ACTIVITY:
The entries below contain a line with "At the r2SCAN+rVV10 level, PaAgLi2Cl8" and a line with "At the DFT-r2SCAN". Retype exactly everything from the first down to the second, both included, and nothing else.

[Start of Attachment]

At the r2SCAN+rVV10 level, C12H8N2O4Zn [Fdd2] shows an electrons per atom (filled shells, C 2p) of 2.6, a band centre from the valence band top (filled shells, C 2p) of -5.08 eV, an electrons per atom (filled shells, O 2p) of 4.7 and a band centre from the valence band top (filled shells, O 2p) of -2.79 eV.

At the r2SCAN+rVV10 level, TlH3S2 [P-1] shows an electrons per atom (filled shells, Tl 6s) of 1.9, a band centre from the valence band top (filled shells, Tl 6s) of -4.01 eV, an electrons per atom (filled shells, Tl 6p) of 0.9, an electrons per atom (filled shells, H 1s) of 0.6, a band centre from the valence band top (filled shells, H 1s) of -5.50 eV and an electrons per atom (filled shells, S 3p) of 4.5.

At the r2SCAN+rVV10 level, PaAgLi2Cl8 [P-1] shows an electrons per atom (filled shells, Ag 4d) of 9.9, a band centre from the valence band top (filled shells, Ag 4d) of -1.78 eV, an electrons per atom (filled shells, Pa 6d) of 2.5, an electrons per atom (filled shells, Pa 5f) of 1.6, a band centre from the valence band top (filled shells, Pa 5f) of -2.81 eV and an electrons per atom (filled shells, Cl 3p) of 5.4.

At the r2SCAN+rVV10 level, HgCu2GeTe3S [Cm] shows an electrons per atom (filled shells, Ge 4p) of 2.4, an electrons per atom (filled shells, Te 5s) of 1.8, a band centre from the Fermi level (filled shells, Te 5s) of -11.82 eV, an electrons per atom (filled shells, Te 5p) of 4.5, a band centre from the Fermi level (filled shells, Te 5p) of -3.30 eV and an electrons per atom (filled shells, S 3p) of 4.8.

At the DFT-r2SCAN level, FeVAs2 [Pmn21] shows an electrons per atom (filled shells, V 3d) of 4.0, a band centre from the Fermi level (filled shells, V 3d) of -2.06 eV, an electrons per atom (filled shells, Fe 3d) of 6.8, a band centre from the Fermi level (filled shells, Fe 3d) of -2.49 eV, an electrons per atom (filled shells, As 4s) of 1.6 and a band centre from the Fermi level (filled shells, As 4s) of -11.80 eV.

According to DFT-r2SCAN, Nb2AmCs2O7 [Cmcm] has an electrons per atom (filled shells, Nb 4d) of 2.6, a band centre from the Fermi level (filled shells, Nb 4d) of -6.22 eV, an electrons per atom (filled shells, O 2p) of 4.9 and a band centre from the Fermi level (filled shells, O 2p) of -5.01 eV.

At the r2SCAN+U+rVV10 level, W2K4OCl10 [I4/mmm] shows an electrons per atom (filled shells, K 3p) of 6.0, a band centre from the valence band top (filled shells, K 3p) of -12.91 eV, an electrons per atom (filled shells, W 5d) of 3.9, a band centre from the valence band top (filled shells, W 5d) of -3.53 eV, an electrons per atom (filled shells, O 2p) of 4.7 and a band centre from the valence band top (filled shells, O 2p) of -5.63 eV.

According to r2SCAN+rVV10, Cs4Re6Se13 [C2/c] has an electrons per atom (filled shells, Cs 5p) of 6.0, a band centre from the valence band top (filled shells, Cs 5p) of -8.89 eV, an electrons per atom (filled shells, Re 5d) of 5.6, a band centre from the valence band top (filled shells, Re 5d) of -3.40 eV, an electrons per atom (filled shells, Se 4p) of 4.5 and a band centre from the valence band top (filled shells, Se 4p) of -3.07 eV.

[End of Attachment]

EXPECTED ANSWER:
At the r2SCAN+rVV10 level, PaAgLi2Cl8 [P-1] shows an electrons per atom (filled shells, Ag 4d) of 9.9, a band centre from the valence band top (filled shells, Ag 4d) of -1.78 eV, an electrons per atom (filled shells, Pa 6d) of 2.5, an electrons per atom (filled shells, Pa 5f) of 1.6, a band centre from the valence band top (filled shells, Pa 5f) of -2.81 eV and an electrons per atom (filled shells, Cl 3p) of 5.4.

At the r2SCAN+rVV10 level, HgCu2GeTe3S [Cm] shows an electrons per atom (filled shells, Ge 4p) of 2.4, an electrons per atom (filled shells, Te 5s) of 1.8, a band centre from the Fermi level (filled shells, Te 5s) of -11.82 eV, an electrons per atom (filled shells, Te 5p) of 4.5, a band centre from the Fermi level (filled shells, Te 5p) of -3.30 eV and an electrons per atom (filled shells, S 3p) of 4.8.

At the DFT-r2SCAN level, FeVAs2 [Pmn21] shows an electrons per atom (filled shells, V 3d) of 4.0, a band centre from the Fermi level (filled shells, V 3d) of -2.06 eV, an electrons per atom (filled shells, Fe 3d) of 6.8, a band centre from the Fermi level (filled shells, Fe 3d) of -2.49 eV, an electrons per atom (filled shells, As 4s) of 1.6 and a band centre from the Fermi level (filled shells, As 4s) of -11.80 eV.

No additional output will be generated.